DESCRIPTION OF THE TASK =>
Copy each line of the records below that mentions the word "coefficient".
=== Section Start ===
Simulation summary

HSE06 hybrid DFT predicts that CuNiAl12 in No. 148 has a calculated bandgap energy of 0.00 eV.
HSE06 hybrid DFT gives CaCoNiSn2 in I-4m2 a calculated bandgap energy of 0.00 eV.
DFT-LDA gives BeAg2HfS4 in No. 121 (remark: doubtful: it includes the strain energy of another functional's geometry) a heat of formation of -0.80 eV atom⁻¹.
GGA-PBEsol predicts that Ba2Sc2O5 in Pbam has a strong-absorption edge at α = 10 × 10⁴ cm⁻¹ of 4.398 eV, a reflectivity R(λ = 589 nm) of 14.94 %, a real part of the complex refractive index at 589 nm of 2.260, an extinction coefficient κ (λ = 589 nm) of 0.000, a real part of the complex refractive index at 193 nm of 2.275 and an extinction coefficient κ (λ = 193 nm) of 1.228.
r2SCAN meta-GGA predicts that Pb2FeNbO6 in No. 225 (+2.4% strain along the [110] axis, no transverse cell relaxation) (remark: not the ground state) has a max. atomic spin moment ms of 4.139 μB, an E_strain of 5.855 meV/atom and an applied uniaxial stress (σ > 0 for tension) of 6.369 GPa. Experiment gives unstrained PbFe0.5Nb0.5O3 (alloy, rhombohedral perovskite, R3) an ordered moment of 0.8 μB (polycrystal, for Fe, 77 K, neutron diffraction).
HSE06 hybrid DFT gives C2H12B2N2 in No. 14 a calculated bandgap energy of 7.61 eV.
r2SCAN meta-GGA gives Lu6ZnAl5 in No. 65 a ρ_calc of 8.125 g/cm³, an average nearest-neighbor distance of 3.009 Å, an a-axis lattice constant of 4.935 Å, a unit cell dimension b of 14.82 Å, a c-axis lattice parameter of 6.989 Å and a Lu-site bond distance averaged over the first neighbor shell of 3.115 Å.
PET-OMat-S (machine-learned potential) gives NpSb2 in No. 129 (remark: not the ground state) a bulk modulus of 65 GPa.
SOGGA predicts that RhNiPt2Al4 in No. 44 has a calculated bandgap energy of 0.00 eV.
r2SCAN+D3(BJ) gives ZrSn3Se8 in No. 8 (at the lattice parameters of ZrSn3S8) an electronic DOS in a window of about ±0.4 eV centered on the Fermi energy of 0.207 states/eV per atom.
HSE06 hybrid DFT gives Rh3Zn2As in No. 164 a calculated bandgap energy of 0.00 eV.
GLLB-SC gives Y6WO12 in No. 148 (uniaxial [0001] strain of +2%) a calculated bandgap energy of 5.20 eV.
PET-MAD-S 1.6 (machine-learned potential) predicts that Zr12In2BiPb in No. 202 (remark: without LO-TO splitting) has an ω_max(Γ) of 203 cm-1.
GGA-PBEsol predicts that IrSn2 in I4/mcm has an electronic DOS in a window of about ±0.2 eV centered on the Fermi energy of 0.351 states/eV per atom.
r2SCAN meta-GGA gives Ti2CuAl2 in R3m a calculated bandgap energy of 0.00 eV.
HSE06 hybrid DFT gives BaLuTe2Br in P4/mmm an elastic stiffness coefficient c33 of 92.01 GPa, an elastic stiffness coefficient c44 of 12.10 GPa, a Poisson's ratio νH in the Hill approximation of 0.283, a polycrystalline longitudinal sound velocity of 3.376 km s⁻¹, a polycrystalline transverse sound velocity of 1.859 km s⁻¹ and a Debye characteristic temperature from elastic data of 185.0 K.
r2SCAN meta-GGA gives Pt2AgAuGa4 in No. 6 ((010)-plane biaxial strain: +2%, cell clamped out of plane) an average nearest-neighbor distance of 2.556 Å, a smallest first-neighbour distance of platinum of 2.498 Å and a longest Pt bond length in the first coordination shell of 2.631 Å.
HSE06 hybrid DFT gives Cu2Tl2SiGeSe8 in C2 a calculated bandgap energy of 1.19 eV.
r2SCAN meta-GGA gives Mg2CdS2Te in Cmc21 (+3% biaxial strain in the (001) plane) (remark: doubtful) a hole eff. mass (directional harmonic avg.) of 1.557 m_0.
rSCAN gives InPS3 in Immm a median optical transition energy E_med of 5.197 eV.
HSE06 hybrid DFT gives Ba2CaTcO6 in No. 87 (remark: doubtful: it includes the strain energy of another functional's geometry) a heat of formation of -2.38 eV atom⁻¹.
r2SCAN meta-GGA predicts that FeGa3 in No. 136 (+1.5% strain along the [100] axis, no transverse cell relaxation) has a hole eff. mass (directional harmonic avg.) of 1.380 m_0, an E_strain of 2.203 meV/atom and an applied uniaxial stress (σ > 0 for tension) of 3.217 GPa.
HISS gives Y5Ti3N8 in R-3m (-0.8% uniaxial strain along [1-100]) a calculated bandgap energy of 0.00 eV.
GGA-PBEsol gives Tl2FeF5 in No. 123 a heat of formation of -1.92 eV atom⁻¹.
=== Section End ===
TASK RESULT =>
GGA-PBEsol predicts that Ba2Sc2O5 in Pbam has a strong-absorption edge at α = 10 × 10⁴ cm⁻¹ of 4.398 eV, a reflectivity R(λ = 589 nm) of 14.94 %, a real part of the complex refractive index at 589 nm of 2.260, an extinction coefficient κ (λ = 589 nm) of 0.000, a real part of the complex refractive index at 193 nm of 2.275 and an extinction coefficient κ (λ = 193 nm) of 1.228.
HSE06 hybrid DFT gives BaLuTe2Br in P4/mmm an elastic stiffness coefficient c33 of 92.01 GPa, an elastic stiffness coefficient c44 of 12.10 GPa, a Poisson's ratio νH in the Hill approximation of 0.283, a polycrystalline longitudinal sound velocity of 3.376 km s⁻¹, a polycrystalline transverse sound velocity of 1.859 km s⁻¹ and a Debye characteristic temperature from elastic data of 185.0 K.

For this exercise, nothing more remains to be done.